• [EXERCISE DETAILS]:
Starting at the line that contains "ML-DFT (r2SCAN) run on Mg3Ni12Ti", transcribe each line exactly through the last line of the data. Include nothing else.

======== ENTRIES PROVIDED

Estimates from a network trained on simulations for real and hypothetical materials (not calculations)

ML-DFT (r2SCAN) run on RhPd6Cu [Fm-3m] finished: hydrostatic bulk modulus = 189 GPa
ML-DFT (r2SCAN) run on ordered CaGe0.75Si0.25 [Pmm2, orthorhombic] finished: hydrostatic bulk modulus = 51 GPa
ML-DFT (r2SCAN) run on Cu3VSeS3 [R3m, rhombohedral] finished: hydrostatic bulk modulus = 47 GPa
ML-DFT (r2SCAN) run on Ba5Au4In [P4/mmm, tetragonal] finished: hydrostatic bulk modulus = 33 GPa
ML-r2SCAN+rVV10 run on Ra6Cr3InGa2Te10S5 [Cmc2_1, orthorhombic] finished: hydrostatic bulk modulus = 37 GPa
ML-DFT (r2SCAN) run on MgRh6SiBi3 [P-6m2, hexagonal] finished: hydrostatic bulk modulus = 153 GPa
ML-DFT (r2SCAN) run on Mg3Ni12Ti [P1, triclinic] finished: hydrostatic bulk modulus = 164 GPa
ML-DFT (r2SCAN) run on LaV5B6Rh12C2 [R-3m] finished: hydrostatic bulk modulus = 242 GPa
ML-r2SCAN+rVV10 run on ordered Sr2.5Ca0.5Se3.5S0.5 [C2/m, monoclinic] finished: hydrostatic bulk modulus = 45 GPa
ML-r2SCAN+rVV10 run on Eu6FeCo [C2/m] finished: hydrostatic bulk modulus = 22 GPa
ML-DFT (r2SCAN) run on Hf11Ir2Ru3Pt9W3 [Pmmm, orthorhombic] finished: hydrostatic bulk modulus = 229 GPa
ML-DFT (r2SCAN) run on BaNaCo3 [Cmcm, orthorhombic] finished: hydrostatic bulk modulus = 31 GPa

================

• [ANSWER SECTION]:
ML-DFT (r2SCAN) run on Mg3Ni12Ti [P1, triclinic] finished: hydrostatic bulk modulus = 164 GPa
ML-DFT (r2SCAN) run on LaV5B6Rh12C2 [R-3m] finished: hydrostatic bulk modulus = 242 GPa
ML-r2SCAN+rVV10 run on ordered Sr2.5Ca0.5Se3.5S0.5 [C2/m, monoclinic] finished: hydrostatic bulk modulus = 45 GPa
ML-r2SCAN+rVV10 run on Eu6FeCo [C2/m] finished: hydrostatic bulk modulus = 22 GPa
ML-DFT (r2SCAN) run on Hf11Ir2Ru3Pt9W3 [Pmmm, orthorhombic] finished: hydrostatic bulk modulus = 229 GPa
ML-DFT (r2SCAN) run on BaNaCo3 [Cmcm, orthorhombic] finished: hydrostatic bulk modulus = 31 GPa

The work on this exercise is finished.